**What this task involves**
From the records below, transcribe only the lines running from the one with "Se 7.419 5.346 22.462" through the one with "Co -1.35 11.457 27.93". Keep both of those end lines.
————————
Relaxed structures: Fm-3m CoSi2(110) on I-42d AgAlSe2(101)

6 cells of CoSi2(110) on 3 of AgAlSe2(101), with [1-10] along [1-3-1]; the film is strained by −2.5% and −4.6% in the plane and +2.7% along its normal. The learned potential PET-MAD placed the film on the substrate, for up to three pairs of terminations. DFT then relaxed up to 6 Å on each side of the interface, with the rest of the substrate held and the rest of the film rigid, and the same atoms of each slab alone.

The interface (24 Ag, 24 Al, 42 Co, 48 Se and 84 Si atoms), relaxed in r2SCAN+rVV10:
222
Lattice="8.9642 6.2045 0 -8.9642 6.2045 0 0 0 46.08" pbc="T T F"
Se -7.383 6.733 6.585
Se -1.407 6.733 6.585
Se 4.569 6.733 6.585
Se -4.319 4.367 7.409
Se 1.657 4.367 7.409
Se -1.331 10.572 7.409
Al 2.615 2.254 7.694
Al -0.373 8.458 7.694
Al 5.603 8.458 7.694
Al -2.96 6.144 8.245
Al 3.016 6.144 8.245
Al 0.028 12.348 8.245
Se -1.349 1.885 8.832
Se -4.338 8.09 8.832
Se 1.639 8.09 8.832
Ag 0.173 3.979 9.538
Ag -2.815 10.183 9.538
Ag 3.161 10.183 9.538
Se -7.697 5.691 10.264
Se -1.721 5.691 10.264
Se 4.255 5.691 10.264
Ag -5.964 7.609 10.851
Ag 0.012 7.609 10.851
Ag 5.988 7.609 10.851
Se -4.482 3.408 11.755
Se 1.494 3.408 11.755
Se -1.494 9.613 11.755
Al -2.988 5.214 12.219
Al 2.988 5.214 12.219
Al 0 11.418 12.219
Se -1.276 0.92 12.873
Se -4.264 7.125 12.873
Se 1.712 7.125 12.873
Al 0 2.831 13.528
Al -2.988 9.036 13.528
Al 2.988 9.036 13.528
Se -1.494 4.637 13.992
Se 4.482 4.637 13.992
Se 1.494 10.842 13.992
Ag -5.976 6.653 14.837
Ag 0 6.653 14.837
Ag 5.976 6.653 14.837
Se 1.276 2.359 15.492
Se -1.712 8.564 15.492
Se 4.264 8.564 15.492
Ag -2.988 4.27 16.147
Ag 2.988 4.27 16.147
Ag 0 10.475 16.147
Se -4.482 6.286 16.992
Se 1.494 6.286 16.992
Se 7.47 6.286 16.992
Al 0 1.887 17.456
Al -2.988 8.092 17.456
Al 2.988 8.092 17.456
Se -1.276 3.798 18.111
Se 4.7 3.798 18.111
Se 1.712 10.003 18.111
Al -5.976 5.709 18.765
Al 0 5.709 18.765
Al 5.976 5.709 18.765
Se 1.494 1.311 19.229
Se -1.494 7.515 19.229
Se 4.482 7.515 19.229
Ag -2.988 3.326 20.075
Ag 2.988 3.326 20.075
Ag 0 9.531 20.075
Se -4.7 5.237 20.729
Se 1.276 5.237 20.729
Se 7.252 5.237 20.729
Ag 0.011 0.941 21.386
Ag 3.121 7.03 21.417
Ag -2.814 6.998 21.485
Se 1.55 9.046 22.149
Se -4.378 9.063 22.134
Se -1.533 2.877 22.334
Al -6.028 4.72 22.626
Al 5.951 4.765 22.649
Al 0.045 4.669 22.722
Se -7.302 6.603 23.391
Se 4.559 6.486 23.511
Se -1.183 6.574 23.532
Al 3.11 2.237 23.914
Al -3.257 2.369 23.968
Al 0.157 8.513 24.032
Se -1.143 10.566 24.17
Se -4.355 4.442 24.254
Se 1.584 3.986 24.465
Se -4.232 7.84 25.625
Ag -8.504 5.944 25.734
Se 1.79 8.067 25.726
Ag -2.209 5.978 25.936
Ag -2.917 10.152 25.869
Se 6.013 7.766 26.255
Ag 3.252 4.995 26.433
Ag 0.226 2.718 26.462
Ag -5.832 4.726 26.459
Co 1.64 6.867 27.799
Co -4.246 8.993 27.761
Co -7.268 6.856 27.934
Co -1.289 11.014 27.928
Si -1.927 2.803 28.042
Co -1.149 4.832 27.984
Si -3.442 4.852 27.989
Si -5.045 6.855 27.997
Si -0.61 6.971 27.992
Co 4.735 8.937 27.959
Si 2.52 8.965 28.039
Si -0.518 0.686 28.118
Si 2.463 2.761 28.053
Si 1.05 4.735 28.091
Si 5.412 4.91 28.107
Si 3.886 6.862 28.106
Si -1.932 8.881 28.054
Si 0.956 10.962 28.083
Si -3.521 7.986 29.834
Co -1.276 1.726 29.91
Si 0.998 1.662 29.924
Si 4.004 3.74 29.87
Si -4.962 3.759 29.915
Si -1.969 5.81 29.906
Si 6.958 5.816 29.915
Si -6.513 5.868 29.911
Co -4.238 5.88 29.864
Si 2.423 5.888 29.92
Co 4.693 5.881 29.947
Si 0.963 7.84 29.872
Si 5.447 7.983 29.938
Co 1.719 9.935 29.9
Si -0.555 10.021 29.902
Si -0.491 3.833 29.963
Co 1.764 3.755 29.975
Co -1.279 7.921 29.984
Si -0.527 0.729 31.848
Si -3.517 4.876 31.827
Si -4.977 6.846 31.828
Co -7.235 6.87 31.838
Co 1.724 6.89 31.838
Co -4.247 8.954 31.806
Si 2.463 8.993 31.849
Co -1.258 11.029 31.838
Si 0.996 10.971 31.834
Si -1.994 2.712 31.852
Si 2.468 2.774 31.886
Co -1.267 4.822 31.861
Si 0.993 4.777 31.865
Si 5.442 4.86 31.86
Si -0.528 6.926 31.865
Si 3.981 6.865 31.87
Si -1.999 8.921 31.875
Co 4.716 8.975 31.853
Co -1.26 1.72 33.777
Si 0.986 1.683 33.777
Si -4.99 3.751 33.777
Si -0.519 3.824 33.777
Co 1.728 3.789 33.777
Si 3.974 3.751 33.777
Si -2.002 5.819 33.777
Si 6.963 5.819 33.777
Si -6.495 5.893 33.777
Co -4.248 5.857 33.777
Si 2.469 5.893 33.777
Co 4.716 5.857 33.777
Co -1.26 7.925 33.777
Si 0.986 7.887 33.777
Si -3.507 7.961 33.777
Si 5.457 7.961 33.777
Si -0.519 10.029 33.777
Co 1.728 9.993 33.777
Si -0.514 0.717 35.666
Si -2.007 2.721 35.665
Si 2.474 2.786 35.666
Co -1.262 4.821 35.725
Si 0.981 4.789 35.665
Si -3.502 4.854 35.666
Si 5.462 4.854 35.666
Co -7.238 6.889 35.725
Si -4.995 6.857 35.665
Si -0.514 6.922 35.666
Co 1.726 6.889 35.725
Si 3.969 6.857 35.665
Si -2.007 8.925 35.665
Co -4.25 8.957 35.725
Si 2.474 8.99 35.666
Co 4.714 8.957 35.725
Co -1.262 11.025 35.725
Si 0.981 10.993 35.665
Co -1.26 1.721 37.541
Co 1.728 3.79 37.541
Co -4.248 5.858 37.541
Co 4.716 5.858 37.541
Co -1.26 7.926 37.541
Co 1.728 9.994 37.541
Si 0.992 1.68 37.655
Si -4.985 3.748 37.655
Si 3.98 3.748 37.655
Si -0.521 3.831 37.654
Si -1.996 5.816 37.655
Si 6.968 5.816 37.655
Si -6.497 5.899 37.654
Si 2.467 5.899 37.654
Si 0.992 7.884 37.655
Si -3.509 7.967 37.654
Si 5.455 7.967 37.654
Si -0.521 10.035 37.654
Si -0.534 0.747 39.506
Si -1.986 2.691 39.509
Si 2.454 2.815 39.506
Co -1.259 4.82 39.549
Si 1.003 4.76 39.509
Si -3.522 4.883 39.506
Si 5.442 4.883 39.506
Si -4.973 6.828 39.509
Si 3.991 6.828 39.509
Co -7.235 6.888 39.549
Co 1.729 6.888 39.549
Si -0.534 6.952 39.506
Si -1.986 8.896 39.509
Co -4.247 8.956 39.549
Si 2.454 9.02 39.506
Co 4.717 8.956 39.549
Co -1.259 11.024 39.549
Si 1.003 10.964 39.509

The strained slab of Fm-3m CoSi2(110) alone (42 Co and 84 Si atoms), relaxed in r2SCAN+rVV10:
126
Lattice="8.9642 6.2045 0 -8.9642 6.2045 0 0 0 25.6" pbc="T T F"
Si -0.539 0.763 7.018
Si -1.973 2.667 7.018
Si 2.449 2.831 7.018
Si 1.015 4.735 7.018
Co -1.256 4.817 6.951
Si -3.527 4.899 7.018
Si 5.437 4.899 7.018
Si -4.961 6.804 7.018
Si 4.003 6.803 7.018
Co -7.232 6.885 6.951
Co 1.732 6.885 6.951
Si -0.539 6.967 7.018
Si -1.973 8.872 7.018
Co -4.244 8.954 6.951
Si 2.449 9.035 7.018
Co 4.72 8.954 6.951
Si 1.015 10.94 7.018
Co -1.256 11.022 6.951
Si 0.995 1.664 8.881
Si -4.981 3.732 8.881
Si 3.983 3.732 8.881
Si -0.519 3.834 8.881
Si -1.993 5.8 8.881
Si 6.971 5.8 8.881
Si -6.495 5.903 8.881
Si 2.469 5.903 8.881
Si 0.995 7.868 8.881
Si -3.507 7.971 8.881
Si 5.457 7.971 8.881
Si -0.519 10.039 8.881
Co -1.256 1.715 8.997
Co 1.732 3.783 8.997
Co -4.244 5.851 8.997
Co 4.72 5.852 8.997
Co -1.256 7.92 8.997
Co 1.732 9.988 8.997
Co -1.256 4.817 10.842
Co -7.232 6.885 10.842
Co 1.732 6.885 10.842
Co -4.244 8.954 10.842
Co 4.72 8.954 10.842
Co -1.256 11.022 10.842
Si -0.517 0.727 10.882
Si -1.995 2.703 10.882
Si 2.471 2.795 10.882
Si 0.993 4.771 10.882
Si -3.505 4.863 10.882
Si 5.459 4.863 10.882
Si -4.984 6.84 10.882
Si 3.981 6.84 10.882
Si -0.517 6.931 10.882
Si -1.995 8.908 10.882
Si 2.471 8.999 10.882
Si 0.993 10.976 10.882
Co -1.256 1.716 12.798
Si 0.99 1.678 12.799
Si -4.986 3.746 12.799
Si 3.978 3.746 12.799
Si -0.515 3.82 12.798
Co 1.732 3.784 12.798
Si -1.998 5.814 12.799
Si 6.966 5.814 12.799
Si -6.491 5.888 12.798
Co -4.245 5.852 12.798
Si 2.473 5.888 12.798
Co 4.72 5.852 12.798
Co -1.256 7.92 12.798
Si 0.99 7.882 12.799
Si -3.503 7.956 12.798
Si 5.461 7.956 12.798
Si -0.515 10.024 12.798
Co 1.732 9.988 12.798
Si -0.51 0.712 14.687
Si -2.003 2.716 14.687
Si 2.478 2.781 14.687
Si -3.498 4.849 14.687
Co -1.258 4.816 14.747
Si 0.985 4.784 14.687
Si 5.466 4.849 14.687
Co -7.235 6.884 14.747
Si -4.992 6.852 14.687
Si -0.51 6.917 14.687
Co 1.73 6.884 14.747
Si 3.973 6.852 14.687
Si -2.003 8.92 14.687
Co -4.247 8.952 14.747
Si 2.478 8.985 14.687
Co 4.718 8.952 14.747
Co -1.258 11.021 14.747
Si 0.985 10.988 14.687
Co -1.256 1.716 16.562
Co 1.732 3.785 16.562
Co -4.244 5.853 16.562
Co 4.72 5.853 16.562
Co -1.256 7.921 16.562
Co 1.732 9.989 16.562
Si 0.995 1.675 16.677
Si -4.981 3.743 16.677
Si 3.984 3.743 16.677
Si -0.517 3.826 16.675
Si -1.993 5.811 16.677
Si 6.972 5.811 16.677
Si -6.493 5.894 16.675
Si 2.471 5.894 16.675
Si 0.995 7.88 16.677
Si -3.505 7.962 16.675
Si 5.459 7.962 16.675
Si -0.517 10.03 16.675
Si -0.53 0.742 18.528
Si -1.982 2.687 18.53
Si 2.458 2.81 18.528
Si 1.006 4.755 18.53
Si -3.518 4.878 18.528
Si 5.446 4.878 18.528
Si -4.97 6.823 18.53
Si 3.994 6.823 18.53
Si -0.53 6.947 18.528
Si -1.982 8.891 18.53
Si 2.458 9.015 18.528
Si 1.006 10.959 18.53
Co -1.255 4.815 18.571
Co -7.231 6.883 18.571
Co 1.733 6.883 18.571
Co -4.243 8.951 18.571
Co 4.721 8.951 18.571
Co -1.255 11.02 18.571

The interface (24 Ag, 24 Al, 42 Co, 48 Se and 84 Si atoms), relaxed in r2SCAN+rVV10:
222
Lattice="8.9642 6.2045 0 -8.9642 6.2045 0 0 0 46.08" pbc="T T F"
Se -2.108 2.917 6.575
Se 3.868 2.917 6.575
Se 0.88 9.122 6.575
Ag -0.241 1.438 7.171
Ag -3.229 7.642 7.171
Ag 2.747 7.642 7.171
Ag -0.334 4.197 7.948
Ag 5.642 4.197 7.948
Ag 2.654 10.402 7.948
Se -7.333 6.631 8.436
Se -1.357 6.631 8.436
Se 4.619 6.631 8.436
Al -2.907 2.38 8.719
Al 3.069 2.38 8.719
Al 0.081 8.584 8.719
Se -4.24 4.245 9.498
Se 1.736 4.245 9.498
Se -1.252 10.45 9.498
Al -2.987 6.187 10.143
Al 2.989 6.187 10.143
Al 0.001 12.392 10.143
Se -1.502 1.778 10.598
Se -4.49 7.982 10.598
Se 1.486 7.982 10.598
Ag 0 3.775 11.443
Ag -2.988 9.979 11.443
Ag 2.988 9.979 11.443
Se -7.688 5.686 12.098
Se -1.712 5.686 12.098
Se 4.264 5.686 12.098
Ag -5.976 7.597 12.753
Ag 0 7.597 12.753
Ag 5.976 7.597 12.753
Se -4.482 3.408 13.598
Se 1.494 3.408 13.598
Se -1.494 9.613 13.598
Al -2.988 5.214 14.062
Al 2.988 5.214 14.062
Al 0 11.418 14.062
Se -1.276 0.92 14.717
Se -4.264 7.125 14.717
Se 1.712 7.125 14.717
Al 0 2.831 15.371
Al -2.988 9.036 15.371
Al 2.988 9.036 15.371
Se -1.494 4.637 15.835
Se 4.482 4.637 15.835
Se 1.494 10.842 15.835
Ag -5.976 6.653 16.681
Ag 0 6.653 16.681
Ag 5.976 6.653 16.681
Se 1.276 2.359 17.335
Se -1.712 8.564 17.335
Se 4.264 8.564 17.335
Ag -2.988 4.27 17.99
Ag 2.988 4.27 17.99
Ag 0 10.475 17.99
Se -4.482 6.286 18.836
Se 1.494 6.286 18.836
Se 7.47 6.286 18.836
Al 0 1.887 19.3
Al -2.988 8.092 19.3
Al 2.988 8.092 19.3
Se -1.276 3.798 19.954
Se 4.7 3.798 19.954
Se 1.712 10.003 19.954
Al -5.976 5.709 20.609
Al 0 5.709 20.609
Al 5.976 5.709 20.609
Se 1.494 1.311 21.073
Se -1.494 7.515 21.073
Se 4.482 7.515 21.073
Ag 2.912 3.395 21.905
Ag -3.023 3.39 21.963
Ag 0.029 9.492 21.958
Se 7.419 5.346 22.462
Se -4.803 5.274 22.614
Se 1.223 5.282 22.587
Ag -2.76 6.831 23.325
Ag 3.216 6.989 23.332
Ag 0.277 0.937 23.395
Se -4.215 9.069 23.765
Se 1.629 9.01 24.01
Se -1.534 2.727 24.065
Al 6.173 4.663 24.347
Al -0.137 4.598 24.46
Al -6.205 4.862 24.549
Se 4.837 6.404 25.334
Se -7.046 6.968 25.429
Se -1.288 6.412 25.468
Al 3.639 2.597 25.841
Se -4.269 4.333 25.835
Se 1.832 4.398 25.822
Se -0.972 10.413 25.869
Al -2.89 2.16 26.017
Al 0.428 8.291 25.996
Co -4.395 3.154 27.903
Co -1.404 5.374 27.869
Co -7.438 7.244 27.857
Co -1.35 11.457 27.93
Si -0.747 1.227 27.987
Si 5.304 5.189 27.979
Si -3.625 5.317 28.021
Si 0.867 5.317 27.983
Co 1.485 7.464 28.004
Co -4.43 9.301 27.977
Si -2.219 9.321 28.044
Si 2.293 9.498 28.046
Si 2.289 3.142 28.086
Si -2.085 3.238 28.094
Si -5.151 7.236 28.095
Si 3.693 7.322 28.052
Si 0.905 11.356 28.127
Si -0.71 7.443 28.196
Co 1.557 4.231 29.846
Co 4.559 6.275 29.823
Si 0.82 2.092 29.879
Si -5.137 4.134 29.897
Si 3.823 4.164 29.906
Si -0.684 4.313 29.877
Si -6.684 6.332 29.893
Si -2.151 6.278 29.926
Si 6.832 6.265 29.873
Si 2.281 6.35 29.912
Si 5.3 8.395 29.887
Si -0.673 10.498 29.915
Co -1.415 2.191 29.953
Co -4.416 6.226 29.951
Si -3.699 8.364 29.955
Co -1.441 8.414 30.044
Si 0.826 8.356 29.996
Co 1.587 10.432 30.063
Co 1.579 1.123 31.837
Co -4.404 3.162 31.84
Si 2.272 3.24 31.824
Si 0.83 5.203 31.835
Co -1.42 5.263 31.837
Si 5.272 5.297 31.817
Co 7.522 5.271 31.847
Si 3.83 7.263 31.82
Si -0.686 1.17 31.852
Si -2.149 3.152 31.87
Co 4.522 3.186 31.863
Si -3.671 5.265 31.879
Si -5.138 7.276 31.857
Co 1.576 7.3 31.878
Si -0.678 7.357 31.889
Si -2.191 9.381 31.915
Si 2.314 9.405 31.91
Si 0.809 11.438 31.908
Co -1.426 2.149 33.787
Si 0.821 2.111 33.787
Si -5.156 4.179 33.787
Co 1.562 4.217 33.787
Si 3.808 4.179 33.787
Si -0.685 4.253 33.787
Si -2.168 6.248 33.787
Si 6.797 6.248 33.787
Si -6.661 6.321 33.787
Co -4.414 6.285 33.787
Si 2.303 6.321 33.787
Co 4.55 6.285 33.787
Si 0.821 8.316 33.787
Si -3.673 8.389 33.787
Co -1.426 8.353 33.787
Si 5.291 8.389 33.787
Co 1.562 10.422 33.787
Si -0.685 10.457 33.787
Si -0.68 1.146 35.676
Co 1.56 1.113 35.735
Si -2.173 3.149 35.675
Co -4.416 3.181 35.735
Si 2.308 3.214 35.676
Co 4.548 3.181 35.735
Co -1.428 5.249 35.735
Si 0.815 5.217 35.675
Co 7.536 5.249 35.735
Si -3.668 5.282 35.676
Si 5.296 5.282 35.676
Si -5.161 7.285 35.675
Co 1.56 7.318 35.735
Si 3.803 7.285 35.675
Si -0.68 7.35 35.676
Si -2.173 9.354 35.675
Si 2.308 9.418 35.676
Si 0.815 11.422 35.675
Co -1.426 2.15 37.551
Co 1.562 4.218 37.551
Co -4.414 6.286 37.551
Co 4.55 6.286 37.551
Co -1.426 8.354 37.551
Co 1.562 10.423 37.551
Si 0.826 2.108 37.665
Si -5.151 4.177 37.665
Si 3.814 4.177 37.665
Si -0.687 4.259 37.664
Si -2.162 6.245 37.665
Si 6.802 6.245 37.665
Si -6.663 6.327 37.664
Si 2.301 6.327 37.664
Si 0.826 8.313 37.665
Si -3.675 8.396 37.664
Si 5.289 8.396 37.664
Si -0.687 10.464 37.664
Si -0.7 1.175 39.516
Si -2.151 3.12 39.519
Si 2.288 3.244 39.516
Si 0.837 5.188 39.519
Si -3.688 5.312 39.516
Si 5.277 5.312 39.516
Si -5.139 7.256 39.519
Si 3.825 7.256 39.519
Si -0.7 7.38 39.516
Si -2.151 9.325 39.519
Si 2.288 9.448 39.516
Si 0.837 11.393 39.519
Co 1.563 1.112 39.559
Co -4.413 3.18 39.559
Co 4.551 3.18 39.559
Co -1.425 5.248 39.559
Co 7.539 5.248 39.559
Co 1.563 7.317 39.559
————————
**Written reply**
Se 7.419 5.346 22.462
Se -4.803 5.274 22.614
Se 1.223 5.282 22.587
Ag -2.76 6.831 23.325
Ag 3.216 6.989 23.332
Ag 0.277 0.937 23.395
Se -4.215 9.069 23.765
Se 1.629 9.01 24.01
Se -1.534 2.727 24.065
Al 6.173 4.663 24.347
Al -0.137 4.598 24.46
Al -6.205 4.862 24.549
Se 4.837 6.404 25.334
Se -7.046 6.968 25.429
Se -1.288 6.412 25.468
Al 3.639 2.597 25.841
Se -4.269 4.333 25.835
Se 1.832 4.398 25.822
Se -0.972 10.413 25.869
Al -2.89 2.16 26.017
Al 0.428 8.291 25.996
Co -4.395 3.154 27.903
Co -1.404 5.374 27.869
Co -7.438 7.244 27.857
Co -1.35 11.457 27.93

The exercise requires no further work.